Please print out every line of the material, unchanged.

=====

Relaxed structures from a DFT study of these cases:
- aniline adsorbed on amorphous SiO2 with 4.1 F per nm²
- the reaction F* + aniline → NHPh* + HF on amorphous SiO2 with 4.1 F per nm²
- the reaction aniline → NHPh* + H* (by N-H scission, opening one of the surface's Si-O bonds) on amorphous SiO2 with 4.1 F per nm²

They can include metastable forms and reference structures, such as a clean host or a free molecule. Learned potentials proposed many of the starting structures, and made any amorphous part.

A slab (C6F6H13NO54Si29), relaxed in r2SCAN+rVV10 with the first 34 atoms held:
109
Lattice="12.0481 0 0 -0.1842 12.0409 0 0 0 30" pbc="T T F"
H 6.495 8.504 6
H 1.397 2.37 6.221
H 5.891 4.253 6.189
H 11.44 11.547 6.236
O 0.269 11.59 6.618
O 0.771 2.226 6.933
O 8.161 3.645 7.092
H 10.634 4.226 7.212
Si 6.606 3.958 7.436
Si 6.571 8.685 7.449
Si 0.771 0.764 7.654
O 7.192 10.182 7.744
H 2.94 4.14 7.884
Si 9.444 3.98 8.027
O 5.941 2.668 8.148
O 7.549 7.546 8.092
O 5.076 8.57 8.086
O 2.237 0.405 8.21
O 6.488 5.182 8.481
O 9.145 0.083 8.704
O 11.695 0.874 8.784
O 9.067 5.368 8.81
O 3.884 10.753 8.875
O 9.703 2.679 8.951
Si 7.654 6.183 8.968
Si 7.948 10.878 9
Si 3.326 0.06 9.346
Si 10.2 1.178 9.301
Si 4.285 9.267 9.312
O 8.806 9.659 9.647
O 2.968 8.441 9.835
O 6.863 11.426 10.101
O 5.329 9.28 10.562
O 2.308 11.819 10.685
Si 3.015 4.299 9.327
O 3.019 5.893 9.468
O 4.471 1.163 9.66
Si 5.358 2.515 9.661
O 4.383 3.747 9.99
O 1.801 3.586 10.129
O 7.306 6.456 10.521
Si 2.839 7.024 10.575
O 6.534 2.618 10.786
O 10.349 1.104 10.903
Si 9.177 9.484 11.224
O 1.384 6.794 11.26
O 11.735 3.293 11.536
O 10.651 10.035 11.503
O 4.112 7.042 11.595
O 9.046 3.194 11.742
Si 1.306 3.325 11.652
O 9.001 7.967 11.74
Si 7.102 11.501 11.708
Si 10.461 2.383 11.902
Si 4.954 8.403 11.926
Si 7.621 2.444 11.972
Si 7.654 7.091 11.955
Si 1.997 0.299 12.129
O 7.969 0.871 12.052
O 8.135 10.345 12.101
O 1.954 1.929 12.194
O 0.311 11.825 12.347
O 6.393 7.954 12.526
O 1.713 4.593 12.598
Ru 7.436 3.134 9.893
P 2.035 0.495 10.863
Ru 4.779 0.71 10.862
Ru 7.39 0.712 10.861
Ru 3.383 5.147 11.155
Ru 6.086 5.145 11.151
Ru 8.788 5.146 11.154
Ru 6.084 2.748 12.143
Ru 3.398 2.754 12.149
Ru 8.768 2.755 12.149
Ru 4.727 7.175 12.186
Ru 7.444 7.17 12.19
Ru 10.142 7.153 12.226
Ru 2.029 0.901 13.472
Ru 4.735 0.91 13.486
Ru 7.437 0.908 13.485
Ru 4.715 4.675 13.457
Ru 7.45 4.673 13.457
Ru 10.139 4.685 13.481
Ru 4.744 7.165 14.717
Ru 7.426 7.165 14.718
Ru 10.142 7.151 14.728
Ru 3.381 2.747 14.806
Ru 6.085 2.748 14.808
Ru 8.788 2.746 14.807
Ru 3.382 5.148 15.799
Ru 8.791 5.148 15.799
Ru 6.086 5.15 15.785
Ru 2.028 0.697 16.07
Ru 4.735 0.688 16.092
Ru 7.434 0.688 16.093
Ru 2.029 3.135 17.047
Ru 4.732 3.128 17.046
Ru 7.437 3.129 17.045
Ru 4.734 6.885 17.303
Ru 7.436 6.885 17.303
Ru 10.141 6.884 17.313
Ru 0.679 1.122 18.287
Ru 3.379 1.122 18.287
Ru 6.085 1.123 18.292
Ru 3.381 4.888 18.473
Ru 6.084 4.888 18.471
Ru 8.787 4.889 18.473
Ru 6.085 7.331 19.499
Ru 8.788 7.333 19.504
Ru 11.496 7.333 19.504
Ru 2.029 2.896 19.701
Ru 4.733 2.896 19.701
Ru 7.437 2.896 19.701
Ru 4.732 5.333 20.718
Ru 7.437 5.333 20.718
Ru 10.141 5.334 20.72
Ru 0.676 0.897 20.912
Ru 3.379 0.897 20.913
Ru 6.083 0.896 20.915
Ru 3.381 3.341 21.947
Ru 6.085 3.341 21.947
Ru 8.789 3.341 21.948
Ru 6.084 7.105 22.128
Ru 8.787 7.105 22.128
Ru 11.493 7.105 22.128
Ru 2.028 1.343 23.106
Ru 4.732 1.344 23.108
Ru 7.437 1.344 23.108
Ru 4.732 5.099 23.373
Ru 7.436 5.1 23.373
Ru 10.14 5.099 23.373
Ru 4.732 7.539 24.33
Ru 7.436 7.539 24.33
Ru 10.14 7.539 24.329
Ru 3.378 3.081 24.626
Ru 6.082 3.08 24.626
Ru 8.787 3.081 24.626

=====

Final answer:
Relaxed structures from a DFT study of these cases:
- aniline adsorbed on amorphous SiO2 with 4.1 F per nm²
- the reaction F* + aniline → NHPh* + HF on amorphous SiO2 with 4.1 F per nm²
- the reaction aniline → NHPh* + H* (by N-H scission, opening one of the surface's Si-O bonds) on amorphous SiO2 with 4.1 F per nm²

They can include metastable forms and reference structures, such as a clean host or a free molecule. Learned potentials proposed many of the starting structures, and made any amorphous part.

A slab (C6F6H13NO54Si29), relaxed in r2SCAN+rVV10 with the first 34 atoms held:
109
Lattice="12.0481 0 0 -0.1842 12.0409 0 0 0 30" pbc="T T F"
H 6.495 8.504 6
H 1.397 2.37 6.221
H 5.891 4.253 6.189
H 11.44 11.547 6.236
O 0.269 11.59 6.618
O 0.771 2.226 6.933
O 8.161 3.645 7.092
H 10.634 4.226 7.212
Si 6.606 3.958 7.436
Si 6.571 8.685 7.449
Si 0.771 0.764 7.654
O 7.192 10.182 7.744
H 2.94 4.14 7.884
Si 9.444 3.98 8.027
O 5.941 2.668 8.148
O 7.549 7.546 8.092
O 5.076 8.57 8.086
O 2.237 0.405 8.21
O 6.488 5.182 8.481
O 9.145 0.083 8.704
O 11.695 0.874 8.784
O 9.067 5.368 8.81
O 3.884 10.753 8.875
O 9.703 2.679 8.951
Si 7.654 6.183 8.968
Si 7.948 10.878 9
Si 3.326 0.06 9.346
Si 10.2 1.178 9.301
Si 4.285 9.267 9.312
O 8.806 9.659 9.647
O 2.968 8.441 9.835
O 6.863 11.426 10.101
O 5.329 9.28 10.562
O 2.308 11.819 10.685
Si 3.015 4.299 9.327
O 3.019 5.893 9.468
O 4.471 1.163 9.66
Si 5.358 2.515 9.661
O 4.383 3.747 9.99
O 1.801 3.586 10.129
O 7.306 6.456 10.521
Si 2.839 7.024 10.575
O 6.534 2.618 10.786
O 10.349 1.104 10.903
Si 9.177 9.484 11.224
O 1.384 6.794 11.26
O 11.735 3.293 11.536
O 10.651 10.035 11.503
O 4.112 7.042 11.595
O 9.046 3.194 11.742
Si 1.306 3.325 11.652
O 9.001 7.967 11.74
Si 7.102 11.501 11.708
Si 10.461 2.383 11.902
Si 4.954 8.403 11.926
Si 7.621 2.444 11.972
Si 7.654 7.091 11.955
Si 1.997 0.299 12.129
O 7.969 0.871 12.052
O 8.135 10.345 12.101
O 1.954 1.929 12.194
O 0.311 11.825 12.347
O 6.393 7.954 12.526
O 1.713 4.593 12.598
Ru 7.436 3.134 9.893
P 2.035 0.495 10.863
Ru 4.779 0.71 10.862
Ru 7.39 0.712 10.861
Ru 3.383 5.147 11.155
Ru 6.086 5.145 11.151
Ru 8.788 5.146 11.154
Ru 6.084 2.748 12.143
Ru 3.398 2.754 12.149
Ru 8.768 2.755 12.149
Ru 4.727 7.175 12.186
Ru 7.444 7.17 12.19
Ru 10.142 7.153 12.226
Ru 2.029 0.901 13.472
Ru 4.735 0.91 13.486
Ru 7.437 0.908 13.485
Ru 4.715 4.675 13.457
Ru 7.45 4.673 13.457
Ru 10.139 4.685 13.481
Ru 4.744 7.165 14.717
Ru 7.426 7.165 14.718
Ru 10.142 7.151 14.728
Ru 3.381 2.747 14.806
Ru 6.085 2.748 14.808
Ru 8.788 2.746 14.807
Ru 3.382 5.148 15.799
Ru 8.791 5.148 15.799
Ru 6.086 5.15 15.785
Ru 2.028 0.697 16.07
Ru 4.735 0.688 16.092
Ru 7.434 0.688 16.093
Ru 2.029 3.135 17.047
Ru 4.732 3.128 17.046
Ru 7.437 3.129 17.045
Ru 4.734 6.885 17.303
Ru 7.436 6.885 17.303
Ru 10.141 6.884 17.313
Ru 0.679 1.122 18.287
Ru 3.379 1.122 18.287
Ru 6.085 1.123 18.292
Ru 3.381 4.888 18.473
Ru 6.084 4.888 18.471
Ru 8.787 4.889 18.473
Ru 6.085 7.331 19.499
Ru 8.788 7.333 19.504
Ru 11.496 7.333 19.504
Ru 2.029 2.896 19.701
Ru 4.733 2.896 19.701
Ru 7.437 2.896 19.701
Ru 4.732 5.333 20.718
Ru 7.437 5.333 20.718
Ru 10.141 5.334 20.72
Ru 0.676 0.897 20.912
Ru 3.379 0.897 20.913
Ru 6.083 0.896 20.915
Ru 3.381 3.341 21.947
Ru 6.085 3.341 21.947
Ru 8.789 3.341 21.948
Ru 6.084 7.105 22.128
Ru 8.787 7.105 22.128
Ru 11.493 7.105 22.128
Ru 2.028 1.343 23.106
Ru 4.732 1.344 23.108
Ru 7.437 1.344 23.108
Ru 4.732 5.099 23.373
Ru 7.436 5.1 23.373
Ru 10.14 5.099 23.373
Ru 4.732 7.539 24.33
Ru 7.436 7.539 24.33
Ru 10.14 7.539 24.329
Ru 3.378 3.081 24.626
Ru 6.082 3.08 24.626
Ru 8.787 3.081 24.626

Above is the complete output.